__Try it__:
Please return the lines below verbatim, beginning at the one that has "transition-state theory on r2SCAN+rVV10 gives the reaction O-H*" and stopping after the one that has "250 °C of -3.4.", and add no other lines.

(Data to examine begins)

transition-state theory on r2SCAN+rVV10 predicts that the reaction HfCp(NMe2)3 → Hf(C5H5)(NMe2)2* + NMe2* (HfCp(NMe2)3 = (cyclopentadienyl)tris(dimethylamido)hafnium) at a full inhibitor layer of aniline (bound by aniline → C6H6N* + ½ H2; 1.9 per nm²) on bare Ru(0001) slab (1.57 nm² cell, gas at 10 Pa) (remark: not checked against measurements; an unconfirmed saddle; with estimated vibrations) has a log10 of the pre-exponential factor for the reaction from the adsorbed state in s⁻¹ at 250 °C of 8.4 and a log10 of the forward rate constant from the adsorbed state (s⁻¹) at 250 °C of -12.3.

transition-state theory on r2SCAN+rVV10 predicts that the reaction WF6 → WF5* + F* at a full inhibitor layer of aniline (bound by aniline + OH* → C6H6N* + H2O; 4.5 per nm²) on amorphous Al2O3 with 7.2 OH per nm² (1.11 nm² cell, gas at 10 Pa) (remark: not checked against measurements; a higher saddle may lie on the way; one patch of a glass that a learned potential made; the slab has a lower form; with estimated vibrations) has a log10 of the pre-exponential factor for the reaction from the adsorbed state in s⁻¹ at 400 °C of 10.7 and a log10 of the forward rate constant from the adsorbed state (s⁻¹) at 400 °C of -5.8.

transition-state theory on r2SCAN+rVV10 gives the reaction acetone → C3H6O(CH3)* (in which the surface's Si-C bond parts, with what it took from the surface in brackets) on methylated a-SiO2 (SiOCH model) with 2.8 Si-CH3 and 1.4 OH per nm² (1.45 nm² cell, gas at 10 Pa) (remark: this method missed its lab check on sticking probabilities; one patch of a glass that a learned potential made; the slab may have a lower form; with estimated vibrations) a log10 of the pre-exponential factor for the reaction from the adsorbed state in s⁻¹ at 250 °C of 12.0 and a log10 of the forward rate constant from the adsorbed state (s⁻¹) at 250 °C of -16.4.

transition-state theory on r2SCAN+rVV10 predicts that the reaction [C4H9S]* + MoOF4 → F* + [C4H9S]MoOF3* at a full inhibitor layer of butanethiol (bound by BuSH → C4H9S* + ½ H2; 5.9 per nm²) on bare Mo(110) (1.54 nm² cell, gas at 10 Pa) (remark: not checked against measurements; from a constrained structure, not a true saddle; the adsorbed precursor is ionized, so this holds only at about one per cell; the top may be a constrained point on the way into the layer; with estimated vibrations) has a log10 of the pre-exponential factor for the reaction from the adsorbed state in s⁻¹ at 400 °C of 12.2 and a log10 of the forward rate constant from the adsorbed state (s⁻¹) at 400 °C of 4.0.

transition-state theory on r2SCAN+rVV10 gives the reaction N-[C4H8O]* + Mo(NtBu)2(NMe2)2 → N-Mo(NtBu)2(NMe2)* + [C4H8O]NMe2* (Mo(NtBu)2(NMe2)2 = bis(tert-butylimido)bis(dimethylamido)molybdenum) at a full inhibitor layer of butanal (bound by butanal → C4H8O*; 0.9 per nm²) on a-Si3N4 surface bearing 4.3 NH2 groups and 4.3 NH groups per nm² (1.16 nm² cell, gas at 10 Pa) (remark: not checked against measurements; crowded by its periodic images; from a constrained structure, not a true saddle; its edge-sharing tetrahedra may be unusually reactive; one patch of a glass that a learned potential made; the slab has a lower form; with estimated vibrations) a log10 of the pre-exponential factor for the reaction from the adsorbed state in s⁻¹ at 250 °C of 11.4 and a log10 of the forward rate constant from the adsorbed state (s⁻¹) at 250 °C of -39.2.

transition-state theory on r2SCAN+rVV10 gives the reaction Zr(NMe2)4 → Zr(NMe2)3* + NMe2* (Zr(NMe2)4 = tetrakis(dimethylamido)zirconium) on clean TiN(100) surface (1.16 nm² cell, gas at 10 Pa) (remark: this method missed its lab check on sticking probabilities; crowded by its periodic images; with estimated vibrations) a log10 of the pre-exponential factor for the reaction from the adsorbed state in s⁻¹ at 250 °C of 12.3 and a log10 of the forward rate constant from the adsorbed state (s⁻¹) at 250 °C of 1.7.

transition-state theory on r2SCAN+rVV10 predicts that the reaction O-H* + MoCl5 → O-MoCl4* + HCl at a full inhibitor layer of butanethiol (bound by BuSH + OH* → C4H9S* + H2O; 4.1 per nm²), less one molecule per cell, on amorphous WO3 with an OH density of 4.1 nm⁻², as a model of native W oxide (1.46 nm² cell, gas at 10 Pa) (remark: not checked against measurements; from a constrained structure, not a true saddle; one patch of a glass that a learned potential made; the constraint may raise the top; the true top may be higher; with estimated vibrations) has a log10 of the pre-exponential factor for the reaction from the adsorbed state in s⁻¹ at 400 °C of 13.2 and a log10 of the forward rate constant from the adsorbed state (s⁻¹) at 400 °C of 0.3.

transition-state theory on r2SCAN+rVV10 gives the reaction HfCpCl3 → C5H4Cl3Hf* + H* (by C-H scission; HfCpCl3 = trichloro(cyclopentadienyl)hafnium) at a full inhibitor layer of acetylacetone (enol) (bound by Hacac → C5H7O2* + ½ H2; 2.7 per nm²) on bare W(110) slab (1.48 nm² cell, gas at 10 Pa) (remark: not checked against measurements; with estimated vibrations) a log10 of the pre-exponential factor for the reaction from the adsorbed state in s⁻¹ at 250 °C of 12.2 and a log10 of the forward rate constant from the adsorbed state (s⁻¹) at 250 °C of -16.4.

transition-state theory on r2SCAN+rVV10 gives the reaction [C2H5O]* + Ru(EtCp)2 → EtCp* + [C2H5O]Ru(EtCp) (Ru(EtCp)2 = bis(ethylcyclopentadienyl)ruthenium) at a full inhibitor layer of ethanol (bound by EtOH → C2H5O* + ½ H2; 4.7 per nm²) on bare Cu(111) (1.48 nm² cell, gas at 10 Pa) (remark: not checked against measurements; from a constrained structure, not a true saddle; with estimated vibrations) a log10 of the pre-exponential factor for the reaction from the adsorbed state in s⁻¹ at 250 °C of 13.9 and a log10 of the forward rate constant from the adsorbed state (s⁻¹) at 250 °C of -8.7.

transition-state theory on r2SCAN+rVV10 gives the reaction O-H* + HfCp(NMe2)3 → O-Hf(C5H5)(NMe2)2* + HNMe2 (HfCp(NMe2)3 = (cyclopentadienyl)tris(dimethylamido)hafnium) at a full inhibitor layer of ethanethiol (bound by EtSH + OH* → C2H5S* + H2O; 3.3 per nm²), less one molecule per cell, on a-HfO2 with a surface OH coverage of 6.7 per nm² (1.19 nm² cell, gas at 10 Pa) (remark: not checked against measurements; a lower path may exist; one patch of a glass that a learned potential made; with estimated vibrations) a log10 of the pre-exponential factor for the reaction from the adsorbed state in s⁻¹ at 250 °C of 8.1 and a log10 of the forward rate constant from the adsorbed state (s⁻¹) at 250 °C of -4.6.

transition-state theory on r2SCAN+rVV10 gives the reaction Ru(tmm)(CO)3 → Ru(tmm)(CO)2* + CO (Ru(tmm)(CO)3 = tricarbonyl(trimethylenemethane)ruthenium) at a full inhibitor layer of (dimethylamino)trimethylsilane (bound by SiMe3(NMe2) + H* → SiC3H9* + C2H7N; 3.4 per nm²), less one molecule per cell, on amorphous TiO2 with 4.1 OH per nm² (1.46 nm² cell, gas at 10 Pa) (remark: not checked against measurements; one patch of a glass that a learned potential made; with estimated vibrations) a log10 of the pre-exponential factor for the reaction from the adsorbed state in s⁻¹ at 250 °C of 12.7 and a log10 of the forward rate constant from the adsorbed state (s⁻¹) at 250 °C of -3.4.

transition-state theory on r2SCAN+rVV10 predicts that the reaction [C5H7O2]* + CoCp2 → C5H5* + [C5H7O2]Co(C5H5)* (CoCp2 = bis(cyclopentadienyl)cobalt) at a full inhibitor layer of acetylacetone (enol) (bound by Hacac → C5H7O2* + ½ H2; 2.7 per nm²) on bare Co(0001) slab (1.47 nm² cell, gas at 10 Pa) (remark: not checked against measurements; a structure isn't fully relaxed; from a constrained structure, not a true saddle; with estimated vibrations) has a log10 of the pre-exponential factor for the reaction from the adsorbed state in s⁻¹ at 250 °C of 11.2 and a log10 of the forward rate constant from the adsorbed state (s⁻¹) at 250 °C of -19.0.

transition-state theory on r2SCAN+rVV10 gives the reaction Si-H* + MoCl5 → Si-MoCl4* + HCl at a full inhibitor layer of butylphosphonic acid (bound by BuPO3H2 + H* → PC4H10O3* + H2; 5.1 per nm²) on Si(100)-(2×1):H with one H per dimer atom (1.18 nm² cell, gas at 10 Pa) (remark: not checked against measurements; a surface atom is drawn up, over an unknown barrier; from a constrained structure, not a true saddle; its electronic state is in doubt; other bonds change too; with estimated vibrations) a log10 of the pre-exponential factor for the reaction from the adsorbed state in s⁻¹ at 400 °C of 12.7 and a log10 of the forward rate constant from the adsorbed state (s⁻¹) at 400 °C of -18.0.

transition-state theory on r2SCAN+rVV10 predicts that the reaction C6H11* + H2O → C6H12O + H* at a full inhibitor layer of 3-hexyne (bound by hexyne + H* → C6H11*; 2.8 per nm²) on Cu2O(100) surface bearing 5.6 bridging OH groups per nm², representing the native oxide of copper (1.43 nm² cell, gas at 10 Pa) (remark: this method missed its lab check on layers' densities and losses; a higher saddle may lie on the way; with estimated vibrations) has a log10 of the pre-exponential factor for the reaction from the adsorbed state in s⁻¹ at 250 °C of 12.0 and a log10 of the forward rate constant from the adsorbed state (s⁻¹) at 250 °C of -7.0.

(Data to examine ends)

__Answer section__:
transition-state theory on r2SCAN+rVV10 gives the reaction O-H* + HfCp(NMe2)3 → O-Hf(C5H5)(NMe2)2* + HNMe2 (HfCp(NMe2)3 = (cyclopentadienyl)tris(dimethylamido)hafnium) at a full inhibitor layer of ethanethiol (bound by EtSH + OH* → C2H5S* + H2O; 3.3 per nm²), less one molecule per cell, on a-HfO2 with a surface OH coverage of 6.7 per nm² (1.19 nm² cell, gas at 10 Pa) (remark: not checked against measurements; a lower path may exist; one patch of a glass that a learned potential made; with estimated vibrations) a log10 of the pre-exponential factor for the reaction from the adsorbed state in s⁻¹ at 250 °C of 8.1 and a log10 of the forward rate constant from the adsorbed state (s⁻¹) at 250 °C of -4.6.

transition-state theory on r2SCAN+rVV10 gives the reaction Ru(tmm)(CO)3 → Ru(tmm)(CO)2* + CO (Ru(tmm)(CO)3 = tricarbonyl(trimethylenemethane)ruthenium) at a full inhibitor layer of (dimethylamino)trimethylsilane (bound by SiMe3(NMe2) + H* → SiC3H9* + C2H7N; 3.4 per nm²), less one molecule per cell, on amorphous TiO2 with 4.1 OH per nm² (1.46 nm² cell, gas at 10 Pa) (remark: not checked against measurements; one patch of a glass that a learned potential made; with estimated vibrations) a log10 of the pre-exponential factor for the reaction from the adsorbed state in s⁻¹ at 250 °C of 12.7 and a log10 of the forward rate constant from the adsorbed state (s⁻¹) at 250 °C of -3.4.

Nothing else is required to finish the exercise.